• **Instructions to follow**
Starting with the line that contains "C 3.81 2.961 8.488" and ending with the final line of the data below, print those lines exactly and nothing else.

** Opening Exercise data block **

Ir 3.457 6.856 10.306
Ir 4.221 3.055 10.363
Ir 7.574 3.816 10.367
Ir 5.515 5.239 10.386
Ir 3.384 4.888 11.721

A slab (C52Ir6Ti52, net moment 4 μB), relaxed in r2SCAN+rVV10 with the first 52 atoms held:
110
Lattice="11.0156 0 0 0 11.0156 0 0 0 25" pbc="T T F"
C 0 0 2
Ti 2.118 0.424 2
C 4.237 0.847 2
Ti 6.355 1.271 2
C 8.474 1.695 2
Ti 10.592 2.118 2
C 1.695 2.542 2
Ti 3.813 2.966 2
C 5.932 3.389 2
Ti 8.05 3.813 2
C 10.168 4.237 2
Ti 1.271 4.66 2
C 3.389 5.084 2
Ti 5.508 5.508 2
C 7.626 5.932 2
Ti 9.745 6.355 2
C 0.847 6.779 2
Ti 2.966 7.202 2
C 5.084 7.626 2
Ti 7.202 8.05 2
C 9.321 8.474 2
Ti 0.424 8.897 2
C 2.542 9.321 2
Ti 4.66 9.745 2
C 6.779 10.168 2
Ti 8.897 10.592 2
Ti 0 0 4.16
C 2.118 0.424 4.16
Ti 4.237 0.847 4.16
C 6.355 1.271 4.16
Ti 8.474 1.695 4.16
C 10.592 2.118 4.16
Ti 1.695 2.542 4.16
C 3.813 2.966 4.16
Ti 5.932 3.389 4.16
C 8.05 3.813 4.16
Ti 10.168 4.237 4.16
C 1.271 4.66 4.16
Ti 3.389 5.084 4.16
C 5.508 5.508 4.16
Ti 7.626 5.932 4.16
C 9.745 6.355 4.16
Ti 0.847 6.779 4.16
C 2.966 7.202 4.16
Ti 5.084 7.626 4.16
C 7.202 8.05 4.16
Ti 9.321 8.474 4.16
C 0.424 8.897 4.16
Ti 2.542 9.321 4.16
C 4.66 9.745 4.16
Ti 6.779 10.168 4.16
C 8.897 10.592 4.16
C 0.008 0.017 6.317
Ti 2.115 0.425 6.299
C 4.234 0.851 6.328
Ti 6.351 1.274 6.289
C 8.473 1.705 6.319
Ti 10.594 2.12 6.291
C 1.696 2.544 6.312
Ti 3.811 2.968 6.28
C 5.929 3.391 6.31
Ti 8.049 3.814 6.289
C 10.171 4.229 6.324
Ti 1.272 4.66 6.288
C 3.389 5.078 6.313
Ti 5.512 5.506 6.291
C 7.619 5.916 6.318
Ti 9.742 6.344 6.323
C 0.86 6.766 6.319
Ti 2.969 7.197 6.297
C 5.077 7.621 6.325
Ti 7.191 8.047 6.332
C 9.324 8.472 6.289
Ti 0.432 8.898 6.323
C 2.552 9.323 6.345
Ti 4.661 9.742 6.319
C 6.763 10.181 6.315
Ti 8.904 10.608 6.318
Ti 0.036 0.071 8.442
Ti 4.215 0.911 8.406
Ti 8.463 1.745 8.41
Ti 1.702 2.557 8.391
Ti 5.92 3.381 8.386
Ti 10.181 4.2 8.413
Ti 3.39 5.057 8.391
Ti 7.595 5.862 8.442
C 9.755 6.307 8.437
Ti 0.902 6.728 8.428
C 7.201 8.024 8.42
Ti 9.335 8.47 8.35
C 0.469 8.903 8.418
Ti 2.525 9.321 8.434
Ti 6.775 10.255 8.426
C 8.883 10.651 8.42
C 2.121 0.458 8.506
C 6.349 1.306 8.485
C 10.609 2.143 8.496
C 3.81 2.961 8.488
C 8.033 3.796 8.49
C 1.283 4.65 8.496
C 5.491 5.477 8.496
C 2.962 7.159 8.493
Ti 5.042 7.541 8.452
C 4.622 9.775 8.549
Ir 9.527 6.707 10.329
Ir 0.106 8.873 10.325
Ir 5.179 9.365 10.337
Ir 9.002 10.307 10.34
Ir 7.372 8.235 10.365
Ir 9.264 8.474 12.077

** Closing Exercise data block **

• **Written reply**
C 3.81 2.961 8.488
C 8.033 3.796 8.49
C 1.283 4.65 8.496
C 5.491 5.477 8.496
C 2.962 7.159 8.493
Ti 5.042 7.541 8.452
C 4.622 9.775 8.549
Ir 9.527 6.707 10.329
Ir 0.106 8.873 10.325
Ir 5.179 9.365 10.337
Ir 9.002 10.307 10.34
Ir 7.372 8.235 10.365
Ir 9.264 8.474 12.077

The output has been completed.